= Exercise instructions =
Of the entries below, restate word for word only the section that runs from the line with "216 | 4.6 |" to the line with "The program's estimate", counting both ends.

= Material for this task =

| 316.6 | A | 1.35 | 27.7 | 254 | 371 | 0.48 | 3.4 | O 79%, Na 16% |
| 318.2 | A | 4.20 | 31.7 | 411 | 389 | 0.30 | 3.5 | O 78%, Na 19% |
| 321.5 | A | 0.597 | 34.1 | 265 | 428 | 0.63 | 3.8 | O 80% |
| 330.5 | A | 1.57 | 39.3 | 346 | 420 | 0.52 | 3.6 | O 75%, Na 21% |
| 334.9 | A | 11.1 | 56.3 | 896 | 717 | 0.23 | 6.0 | O 81% |
| 338.9 | A | 2.87 | 41.4 | 419 | 582 | 0.42 | 4.8 | O 81%, Na 15% |
| 343.8 | A | 1.71 | 44.0 | 385 | 409 | 0.52 | 3.3 | O 74%, Na 22% |
| 353.2 | A | 9.18 | 82.0 | 987 | 867 | 0.33 | 6.7 | O 85% |
| 360.1 | A | 1.08 | 12.1 | 134 | 195 | 0.37 | 1.5 | O 60%, Na 38% |
| 366.6 | A | 2.72 | 54.8 | 506 | 376 | 0.48 | 2.8 | O 91% |
| 374.0 | A | 5.70 | 21.1 | 404 | 576 | 0.19 | 4.1 | O 89% |
| 376.8 | A | 0.321 | 166 | 1174 | 905 | 0.73 | 6.4 | O 78%, Na 19% |
| 386.5 | A | 5.13 | 171 | 1425 | 1604 | 0.56 | 10.9 | O 92% |
| 398.1 | A | 64.8 | 74.3 | 3437 | 3053 | 0.07 | 19.9 | O 87% |
| 408.8 | A | 15.7 | 181 | 1976 | 1431 | 0.38 | 9.0 | O 95% |
| 419.8 | A | 0.320 | 76.3 | 548 | 1350 | 0.72 | 8.2 | O 93% |
| 423.3 | A | 102 | 17.6 | 4697 | 3351 | 0.01 | 20.0 | O 91%; stretches Ag–O |
| 435.6 | A | 23.6 | 57.6 | 1467 | 1442 | 0.13 | 8.3 | O 92% |
| 446.1 | A | 5.20 | 229 | 1838 | 1737 | 0.60 | 9.7 | O 96% |
| 453.2 | A | 1.47 | 107 | 816 | 1178 | 0.65 | 6.4 | O 93% |
| 466.1 | A | 160 | 269 | 9080 | 6883 | 0.10 | 36.0 | O 97% |
| 471.5 | A | 4.09 | 156 | 1279 | 1867 | 0.58 | 9.6 | O 96% |
| 479.9 | A | 3.02 | 140 | 1113 | 1532 | 0.60 | 7.7 | O 96% |
| 502.3 | A | 113 | 45.2 | 5383 | 5547 | 0.03 | 26.2 | O 98%; stretches Hg–O |
| 511.4 | A | 31.6 | 37.1 | 1682 | 1413 | 0.07 | 6.5 | O 89%; stretches Hg–O |
| 553.1 | A | 129 | 61.9 | 6225 | 5970 | 0.03 | 24.8 | O 98%; stretches Hg–O |
| 556.8 | A | 0.731 | 19.2 | 167 | 717 | 0.52 | 3.0 | O 89%; stretches Hg–O |
| 590.3 | A | 36.4 | 48.8 | 1980 | 1816 | 0.08 | 6.9 | O 89%; stretches Hg–O |
| 604.4 | A | 35.9 | 13.9 | 1711 | 1646 | 0.02 | 6.1 | O 100%; stretches Hg–O |
| 625.3 | A | 1.44 | 4.75 | 97.8 | 97.8 | 0.17 | 0.3 | O 88%; stretches Hg–O |

The Raman tensors are static ones, which hold for a laser well below the crystal's electronic transitions. On its k-mesh, r²SCAN+rVV10 gives a gap of 0.88 eV and a smallest direct gap of 0.94 eV. The r²SCAN run for the field gives a gap of 0.93 eV on its own mesh. The laser's 2.33 eV is above every gap calculated here, so the crystal is likely to absorb the light and scatter it resonantly.

These gaps are only a guide to where absorption starts, since semilocal functionals tend to make gaps too small, a k-mesh can miss the band edges, and excitons are left out. The modes' frequencies and symmetries don't depend on the laser, but the strengths are those of scattering far from resonance, and a spectrum measured with this laser may have different ones.

The strongest Raman mode of polymorph F1 of K7Na7Tl7Ag7Hg8O18, at 22 cm⁻¹ (A). Its kinetic energy and motion: Hg 69%, Ag 20%. The arrows give the atoms' displacements, much enlarged and seen along two edges of the cell. Those under 15% of the largest are left out.

With each line a Lorentzian of 6 cm⁻¹, an assumed width, the spectrum's peaks are as follows, in % of the tallest.

| cm⁻¹ | Height |
| --- | --- |
| 23 | 100.0 |
| 31 | 98.3 |
| 39 | 67.3 |
| 44 | 71.8 |
| 58 | 47.9 |
| 71 | 35.6 |
| 76 | 35.0 |
| 87 | 35.7 |
| 93 | 30.3 |
| 103 | 16.1 |
| 118 | 14.8 |
| 130 | 19.8 |
| 154 | 11.5 |
| 166 | 7.7 |
| 189 | 6.3 |
| 197 | 5.7 |
| 216 | 4.6 |
| 223 | 4.6 |
| 230 | 5.0 |
| 238 | 4.2 |
| 246 | 5.4 |
| 252 | 3.8 |
| 260 | 4.7 |
| 278 | 3.9 |
| 285 | 4.2 |
| 299 | 5.2 |
| 306 | 5.2 |
| 313 | 5.1 |
| 317 | 5.2 |
| 335 | 4.7 |
| 353 | 3.9 |
| 367 | 2.5 |
| 376 | 4.9 |
| 386 | 6.2 |
| 398 | 9.9 |
| 409 | 5.6 |
| 423 | 11.3 |
| 436 | 5.1 |
| 446 | 5.8 |
| 453 | 4.9 |
| 466 | 17.7 |
| 480 | 5.1 |
| 502 | 12.3 |
| 511 | 4.4 |
| 553 | 11.7 |
| 590 | 3.3 |
| 604 | 2.9 |
| 625 | 0.3 |

The Stokes Raman spectrum of a powder of polymorph F1 of K7Na7Tl7Ag7Hg8O18, for a laser at 532 nm and 300 K, with resonance left out, with an assumed width of 6 cm⁻¹. The ticks mark every real line that symmetry allows.

### Error bars

The program's estimate of 0.401 Å² is 1% of the largest slope, 60.9 Å². An area goes as a slope's square, so the strongest lines' areas are within about 2%, and weak lines' less well.

The error bars are numerical, and rounded up. They leave out the functional's own error, which is usually the larger, and all effects of temperature.

```
Our DFT code, r²SCAN, the Raman tensors by third-order perturbation theory: 54 atoms (P1 at rest), 3×3×2 k-points, 500 eV, 144 s on one NVIDIA H100 GPU
```

### Limits

The polarisability is the static one. Widths are assumed, and overtones and longitudinal lines are left out.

= Output for this task =
| 216 | 4.6 |
| 223 | 4.6 |
| 230 | 5.0 |
| 238 | 4.2 |
| 246 | 5.4 |
| 252 | 3.8 |
| 260 | 4.7 |
| 278 | 3.9 |
| 285 | 4.2 |
| 299 | 5.2 |
| 306 | 5.2 |
| 313 | 5.1 |
| 317 | 5.2 |
| 335 | 4.7 |
| 353 | 3.9 |
| 367 | 2.5 |
| 376 | 4.9 |
| 386 | 6.2 |
| 398 | 9.9 |
| 409 | 5.6 |
| 423 | 11.3 |
| 436 | 5.1 |
| 446 | 5.8 |
| 453 | 4.9 |
| 466 | 17.7 |
| 480 | 5.1 |
| 502 | 12.3 |
| 511 | 4.4 |
| 553 | 11.7 |
| 590 | 3.3 |
| 604 | 2.9 |
| 625 | 0.3 |

The Stokes Raman spectrum of a powder of polymorph F1 of K7Na7Tl7Ag7Hg8O18, for a laser at 532 nm and 300 K, with resonance left out, with an assumed width of 6 cm⁻¹. The ticks mark every real line that symmetry allows.

### Error bars

The program's estimate of 0.401 Å² is 1% of the largest slope, 60.9 Å². An area goes as a slope's square, so the strongest lines' areas are within about 2%, and weak lines' less well.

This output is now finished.